§ **REQUIRED ACTION**
Take every line from the entries below that includes the word "r²SCAN" and copy it.

[Source records]
^^^^^^^^

The (001) facet of EuFe2GeSi (I4mm) was studied in ML-RPBE, where its carbon adsorption energy calculated with the RPBE functional equals 2.92 eV. Sc8Ge3AsTe4 (R-3m) was studied in ML-r2SCAN, where its E_f equals -1.29 eV/atom. Within ML-HSE06 with spin–orbit coupling, In0.0625Al0.9375P/Si0.21875Ge0.65625Sn0.125 on GaP(001) (remark: this method failed a lab check) is found to have a valence band step from Si0.21875Ge0.65625Sn0.125 to In0.0625Al0.9375P of -1.89 eV. Within ML-r2SCAN, Ba3Mg4Au4 (I-43m) is found to have a predicted band gap of 0.00 eV. A neutral N vacancy defect (Vac_N) in MgAgZr2N4 (Imma) (nitrogen chemical potential at its upper limit) was studied in ML-r2SCAN, where its energy of formation equals -0.38 eV. Within ML-r2SCAN, V2CdS4 (C2/m) (remark: without LO-TO splitting) is found to have an ω_max(Γ) of 381 cm^-1. Within ML-r2SCAN, the (010) facet of Nb2InB3 (Cmcm) is found to have a surface energy of 0.56 J m-2. The (001) facet of FeInF5 (Immm) (from the bulk band edges) was studied in ML-HSE06, where its ionisation energy equals 7.01 eV. Within ML-r2SCAN, the (001) facet of arsenic pentaselenide (Pccn) is found to have an ionisation energy of 5.63 eV. Within ML-r2SCAN with HSE06's shift, amorphous 66.2ZrO2·25Ta2O5·8.8HfO2 (remark: a learned potential made the glass; this method failed a lab check) is found to have a predicted optical band gap Eg from the Tauc plot of 4.83 eV. Within ML-r2SCAN with HSE06's shift, a-Si0.77Ca0.09B0.08Zr0.06O1.034N0.557 (remark: a learned potential made the glass; this method failed a lab check) is found to have a predicted optical band gap Eg from the Tauc plot of 4.38 eV. Na2Si(SeO4)2·2H2O (P-1) was studied in ML-HSE06, where its high-frequency dielectric constant equals 2.54. Within ML-r2SCAN+rVV10, the (001) surface of HgMg3Te4 (P-4m2) (from the bulk band edges) is found to have an ionisation energy of 5.70 eV. AlN/InGaN (18.75% In) on a (0001) HgO substrate was studied in ML-HSE06 with spin–orbit coupling (remark: this method failed a lab check), where its valence band step from In0.1875Ga0.8125N to AlN equals -0.50 eV. Within ML-r2SCAN+rVV10 with HSE06 band edges, S on P's site in Sr3P4 (Fdd2) (remark: further charges may be stable) is found to have a charge-state transition level (+/0) referenced to the VBM of 0.57 eV. Within ML-HSE06, Cu on Zn's site in Zn2Te3O8 (C2/c) (remark: further charges may be stable) is found to have a charge-state transition level (0/−) referenced to the VBM of 2.89 eV.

# Neural-network predictions (not simulated directly)

crystal  method  Schottky barrier height for electrons [eV]
B-type pentoxide-type Nb2O5 (110) covered by Al3Sc (111)  ML-r²SCAN+rVV10 with HSE06 band edges  0.42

# Values estimated by a neural network for known or invented materials (not calculations)

With ML-r²SCAN+rVV10, we obtain for SnRuBa (space group P2₁/c, monoclinic) a net moment of 0.001 μB per atom.

Calculations on Ti7Nb7Si8 (space group Pm) with ML-r²SCAN yield a net moment of 0.001 μB per atom.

^^^^^^^^

§ **THE ANSWER**
B-type pentoxide-type Nb2O5 (110) covered by Al3Sc (111)  ML-r²SCAN+rVV10 with HSE06 band edges  0.42
With ML-r²SCAN+rVV10, we obtain for SnRuBa (space group P2₁/c, monoclinic) a net moment of 0.001 μB per atom.
Calculations on Ti7Nb7Si8 (space group Pm) with ML-r²SCAN yield a net moment of 0.001 μB per atom.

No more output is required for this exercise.